**WORK ORDER:**
Output only the lines below from the one containing "When a neutral V_As" to the one containing "We ran PBEsol on a N_O", exactly as written, both ends kept.
-- INFORMATION SUPPLIED follows --
Simulation summary

* Fe7Ni3 (C2/m, No. 12): PBEsol enthalpy of formation 0.0 eV/atom
* W2Se3Te (P3m1), neutral Se vacancy (site 3 of 6), 36-atom cell, from the pure elements: r²SCAN+rVV10 E_form 3.6 eV
* Sn2PtS5Se, neutral Sn vacancy defect (next to 6 S) in a sheet, 27-atom cell: EV93 (remark: doubtful) E_vac − E_VBM 5.0 eV
* Sr3GeN3 (R-3, No. 148), Ge-site P, 1 in 6: r²SCAN cell parameter a 9.624 angstrom, c 9.794 angstrom, mean distance between the dopant and its 3 nearest neighbours 1.673 angstrom, ΔV_atom/V_atom -1.153 %
* BaLa5S8 (I-4), neutral Ba-on-La antisite (site 1 of 2), 28-atom cell: LDA density of states within about 0.4 eV of the Fermi energy 0.548 states/eV per atom
* (110) CaCuO2 surface (Cmmm, No. 65), 8.1 Å film: r²SCAN+D3(BJ)-ATM WF 5.9 eV
* CuHf2Bi3 (P-4m2, No. 115), Bi-site As (8-fold site), 1 in 12: LDA density of states within about 0.4 eV of the Fermi energy 0.587 states/eV per atom
* (100) Li5CuO4 surface (C2/m, No. 12), 6.7 Å film: HSE06 surface energy γ 1.5 J m-2
* β-Ti3Au (Pm-3n), Zr substituting for Au, 25% Zr: PBEsol+DMFT largest paramagnetic-state d-shell local moment at long times 0.232 μ_B, largest unscreened (instantaneous) d-shell local moment 1.673 μ_B
* (100) BiSb3Te6 surface (Imm2, No. 44), 8.7 Å film: PBEsol (remark: doubtful: the cells may differ in a second way, such as a distortion that only some of them made, so their differences needn't come from the stated change) surface energy γ 0.2 J m-2
* (010) R-Nb2O5 surface (C2/m, No. 12), 5.7 Å film: HSE03 E_vac − E_VBM 7.3 eV [lab value: Nb2O5 (phase not stated): ionisation energy 7.79 eV]
* V2O5 (Fdd2, No. 43), neutral O vacancy defect (site 2 of 3), 28-atom cell, O-rich: PBEsol E_form 5.2 eV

Simulation summary

We ran r2SCAN+rVV10 on a neutral V_Al center (next to 5 Al, 8 Fe and 1 Ta) in TaFe4Al3 in P4/mmm, tetragonal (32-atom supercell) (remark: doubtful) and found that its total spin moment m_s of the cell is 24.07 μB.
When a neutral V_Cs center (site 1 of 2) in CsC in P31m, trigonal (36-atom supercell) is calculated with LDA (remark: doubtful: the moment doesn't fit the electron count, so bands are partly filled on this k-mesh), the total spin moment m_s of the cell is 0.502 μB and the largest on-site spin moment is 0.057 μB.
We ran PBEsol on a neutral V_Ga center (next to 1 Ga and 3 P) in Ga3P2As in C2/m, monoclinic (36-atom supercell) (remark: doubtful) and found that its total spin moment m_s of the cell is 0.317 μB and its largest on-site spin moment is 0.043 μB.
When a Fe_Ta center in double perovskite Sr2AlTaO6 in Fm-3m, cubic (1 out of 4) is calculated with r²SCAN, the total spin moment m_s of the cell is 3 μB and the largest on-site spin moment is 2.474 μB.
We ran r²SCAN on a C_P center (8-fold site) in Sr3Cd2P4 in C2/m, monoclinic (1 out of 16) and found that its total spin moment m_s of the cell is 1 μB and its largest on-site spin moment is 0.284 μB.
We ran PBEsol on a Sb_Te center (5-fold site) in CsRbTe3 in Cc, monoclinic (1 out of 18) and found that its total spin moment m_s of the cell is 1 μB and its largest on-site spin moment is 0.248 μB.
We ran rVV10 on a neutral H interstitial in AlSCl in P21/m (48-atom cell) and found that its total spin moment m_s of the cell is 1 μB and its largest on-site spin moment is 0.250 μB.
When a Te_Br center in Cs2HfBrI5 in I4mm, tetragonal (1 out of 4) is calculated with r²SCAN, the total spin moment m_s of the cell is 1 μB and the largest on-site spin moment is 0.467 μB.
We ran PBEsol on a Mn_Cu center in Cu2CdGeS3Te in Cm, monoclinic (1 out of 8) (remark: doubtful: the moment doesn't fit the electron count, so bands are partly filled on this k-mesh) and found that its total spin moment m_s of the cell is 4.148 μB and its largest on-site spin moment is 3.627 μB.
When a Mn_Ta center in TaP in I4_1md, tetragonal (dopant: Mn, 25%) is calculated with LAK (remark: doubtful: the moment doesn't fit the electron count, so bands are partly filled on this k-mesh), the total spin moment m_s of the cell is 2.582 μB and the largest on-site spin moment is 3.590 μB.
We ran PBEsol on Sb substituting for Zr (site 2 of 2) in Mg2Zr3O8 in C2/m (1 in 6) (remark: doubtful) and found that its total spin moment m_s of the cell is 0.463 μB and its largest on-site spin moment is 0.084 μB.
We ran r2SCAN+D3(BJ) on Sb substituting for Mo (site 1 of 2) in BaMo6Te6 in P-6 (1 in 12) and found that its total spin moment m_s of the cell is 0.993 μB and its largest on-site spin moment is 0.165 μB.
We ran rVV10 on a neutral H interstitial in Pb2Bi2S3Po2 in P-3m1 (36-atom cell) (remark: doubtful: the cell's symmetry or starting geometry may have kept it from a lower structure) and found that its total spin moment m_s of the cell is 1 μB and its largest on-site spin moment is 0.501 μB.
We ran PBEsol+SOC on Er substituting for Ti in tetragonal PbTiO3 in P4mm (1 in 8) (remark: doubtful) and found that its total spin moment m_s of the cell is 3.632 μB, its largest on-site spin moment is 2.881 μB and its maximum magnitude of the site-projected orbital moment is 3.796 μB.
We ran mBEEF on a vanadium-for-silicon substitution in tetragonal SiS2 in I-42d, tetragonal (1 out of 8) and found that its total spin moment m_s of the cell is 1 μB and its largest on-site spin moment is 1.225 μB.
We ran LDA on a Sb_Se center (site 1 of 3) in PdSe6Cl2 in P2_1/c, monoclinic (1 out of 24) and found that its total spin moment m_s of the cell is 1 μB and its largest on-site spin moment is 0.562 μB.
When a Bi_Si center in CrFeSi in F-43m, cubic (1 out of 16) is calculated with vdW-DF-cx (remark: doubtful: the moment doesn't fit the electron count, so bands are partly filled on this k-mesh), the total spin moment m_s of the cell is 0.629 μB and the largest on-site spin moment is 0.071 μB.
When a Fe_Mn center in Cs2LiMnO4 in Cmc2_1, orthorhombic (1 out of 4) is calculated with PBEsol, the total spin moment m_s of the cell is 9 μB and the largest on-site spin moment is 2.003 μB.
We ran r2SCAN+D3(BJ) on a neutral V_Cl center in ZrSHCl in R3m, rhombohedral (28-atom supercell) and found that its total spin moment m_s of the cell is 0.999 μB and its largest on-site spin moment is 0.138 μB.
We ran r2SCAN+D3(BJ) on a P_Te center in ordered In0.5Ga0.5S0.5Te0.5 in P-6m2, hexagonal (1 out of 8) (remark: doubtful) and found that its total spin moment m_s of the cell is 0.107 μB and its largest on-site spin moment is 0.018 μB.
We ran mBEEF on a neutral V_Fr center in FrPbCO3F in P-6m2, hexagonal (28-atom supercell) and found that its total spin moment m_s of the cell is 0.999 μB and its largest on-site spin moment is 0.141 μB.
We ran PBEsol on a neutral V_Zn center (site 1 of 4) in ordered Mg0.5Zn0.5S0.625Se0.375 in P3m1, trigonal (48-atom supercell) (remark: doubtful) and found that its total spin moment m_s of the cell is 0.221 μB and its largest on-site spin moment is 0.118 μB.
When As substituting for O (site 3 of 3) in BaHfP2O8 in C2/m (1 in 32) is calculated with r²SCAN, the total spin moment m_s of the cell is 1 μB and the largest on-site spin moment is 0.359 μB.
We ran PBEsol on a Si_Al center in orthorhombic GdAlO3 (1 out of 8) and found that its total spin moment m_s of the cell is 55 μB and its largest on-site spin moment is 6.759 μB.
When a Sb_Sn center (site 3 of 3) in ScMn6Sn6 in P6/mmm, hexagonal (1 out of 18) is calculated with BEEF-vdW (remark: doubtful), the total spin moment m_s of the cell is 37.29 μB.
When Ti substituting for Sc in Sc2Mn2O7 in Fd-3m (1 in 8) is calculated with r2SCAN+rVV10 (remark: doubtful: the cell isn't fully relaxed), the total spin moment m_s of the cell is 25 μB and the largest on-site spin moment is 2.849 μB.
When Ni substituting for In in a sheet of InGaTe2 (1 in 9) is calculated with PBEsol (remark: doubtful: the moment doesn't fit the electron count, so bands are partly filled on this k-mesh), the total spin moment m_s of the cell is 1.476 μB and the largest on-site spin moment is 0.600 μB.
When a neutral V_As center (site 5 of 5) in ordered InP0.375As0.625 in R3m, rhombohedral (48-atom supercell) is calculated with PBEsol (remark: doubtful), the total spin moment m_s of the cell is 0.332 μB and the largest on-site spin moment is 0.035 μB.
We ran r²SCAN on a neutral V_Si center (site 5 of 6) in GeSi5 in R3, rhombohedral (48-atom supercell) (remark: doubtful) and found that its total spin moment m_s of the cell is 0.248 μB and its largest on-site spin moment is 0.017 μB.
We ran r²SCAN on a neutral V_Na center (site 1 of 2) in Na2ZnO2 in P2_1/c, monoclinic (40-atom supercell) and found that its total spin moment m_s of the cell is 0.921 μB and its largest on-site spin moment is 0.164 μB.
We ran PBEsol on a N_O center (site 2 of 3) in KLaTi2O6 in Imm2, orthorhombic (1 out of 24) and found that its total spin moment m_s of the cell is 1 μB and its largest on-site spin moment is 0.587 μB.
When H substituting for O (site 1 of 3) in Bi2SO6 in C2/c (2.78% H) is calculated with ωB97X, the total spin moment m_s of the cell is 1 μB and the largest on-site spin moment is 0.440 μB.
Calculated properties

LDA predicts that a 2D form of ZrSSe (lattice fixed to that of SnSSe) (remark: doubtful: the k-points may have missed a band edge, or a crossing of bands) has an electron effective mass m* of 1.23 m₀.

PBE gives Sn₂Ge₂SeTe₃ in Cm (+1.6% [001] uniaxial strain) a lattice parameter a of 7.643 Å, a cell length b of 4.288 Å, a cell parameter along the c axis of 14.74 Å, a density of 5.932 g/cm³, an average nearest-neighbor distance ⟨dNN⟩ of 2.874 Å and a shortest bond length from Te to its first coordination sphere of 2.856 Å.

PBE gives In3ScAl2N6 in Cm (on the lattice of In3GaAl2N6) a theoretical VBM–CBM gap of 1.19 eV.

MEAM (force field) predicts that Pd₃Ni₅ in Pm (+2.4% equibiaxial strain in (001)) has an average volume per atom of 13.0 Å³/atom.

PBE+D3 predicts that BiSb₃SeTe₅ in Cm (-3% equibiaxial strain in (100)) has an average volume per atom of 31.8 Å³/atom.

PBE gives Ba2PbSnO6 in P4/mmm (+3% biaxial strain in the (001) plane) a theoretical VBM–CBM gap of 0.00 eV.

PET-OMAD-S (machine-learned potential) predicts that ordered Ga₀.₈₇₅Al₀.₁₂₅As in Cm (ε_biax = +2% in the (100) plane, all other strains zero) has a strain energy per atom of 8.587 meV/atom and a ⟨σ∥⟩ (tension positive) of 2.885 GPa.

PBE predicts that Cd₃ZnSSe₃ in Cm (+3% equibiaxial strain in (001)) has a strain energy per atom of 9.672 meV/atom and a ⟨σ∥⟩ (tension positive) of 1.836 GPa.

PBEsol gives RuCu₄Al₁₀ in R-3m a lattice parameter a of 4.057 Å, a cell parameter along the c axis of 50.17 Å, a density of 4.353 g/cm³, an average nearest-neighbor distance ⟨dNN⟩ of 2.485 Å, a shortest bond length from Cu to its first coordination sphere of 2.473 Å and a largest Cu–ligand distance in the first coordination shell of 2.550 Å.

PET-OMat-S (machine-learned potential) gives Y2AlSi2 in Immm (+1.5% biaxial strain in the (001) plane) a strain energy per atom of 4.736 meV/atom and a ⟨σ∥⟩ (tension positive) of 2.461 GPa.

MACE-MPA-0 (machine-learned potential) gives Zn₂HgSeTe₂ in I-4m2 (lattice fixed to that of Cd₂HgSeTe₂) a C44 of 16.91 GPa, a ν_VRH of 0.232, a polycrystalline longitudinal sound velocity of 2.892 km s⁻¹, a speed of sound (shear waves, polycrystal) of 1.709 km s⁻¹ and a Debye temperature from elastic constants of 173.0 K.

PBE gives Li₂Cd₄PtNi in R-3m a density of electronic states g(E) within roughly 0.2 eV on either side of the Fermi level of 0.380 states/eV per atom.

MACE-MPA-0 (machine-learned potential) gives SrIr2 in Fd-3m (-1% biaxial strain in the (001) plane) a strain energy per atom of 2.687 meV/atom and a ⟨σ∥⟩ (tension positive) of -2.252 GPa.

LDA predicts that TiMo in Cmmm has a density of electronic states g(E) within roughly 0.2 eV on either side of the Fermi level of 1.086 states/eV per atom and an average band velocity magnitude at EF of 4.855 10⁵ m/s.

SevenNet-l3i5 (machine-learned potential) gives Zr3Mo2AlN6 in P3m1 a C11 of 358.8 GPa, a C12 of 183.8 GPa, a C13 of 190.4 GPa, a C33 of 503.3 GPa and a C44 of -84.32 GPa.

MACE-MPA-0 (machine-learned potential) gives RuCoSi₄ in R-3m (external pressure of 1.5 GPa) (remark: doubtful: it relaxed to a cell whose proportions differ from the given one's by over 8%) an average volume per atom of 13.9 Å³/atom.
-- INFORMATION SUPPLIED concluded --
**PROBLEM SOLUTION:**
When a neutral V_As center (site 5 of 5) in ordered InP0.375As0.625 in R3m, rhombohedral (48-atom supercell) is calculated with PBEsol (remark: doubtful), the total spin moment m_s of the cell is 0.332 μB and the largest on-site spin moment is 0.035 μB.
We ran r²SCAN on a neutral V_Si center (site 5 of 6) in GeSi5 in R3, rhombohedral (48-atom supercell) (remark: doubtful) and found that its total spin moment m_s of the cell is 0.248 μB and its largest on-site spin moment is 0.017 μB.
We ran r²SCAN on a neutral V_Na center (site 1 of 2) in Na2ZnO2 in P2_1/c, monoclinic (40-atom supercell) and found that its total spin moment m_s of the cell is 0.921 μB and its largest on-site spin moment is 0.164 μB.
We ran PBEsol on a N_O center (site 2 of 3) in KLaTi2O6 in Imm2, orthorhombic (1 out of 24) and found that its total spin moment m_s of the cell is 1 μB and its largest on-site spin moment is 0.587 μB.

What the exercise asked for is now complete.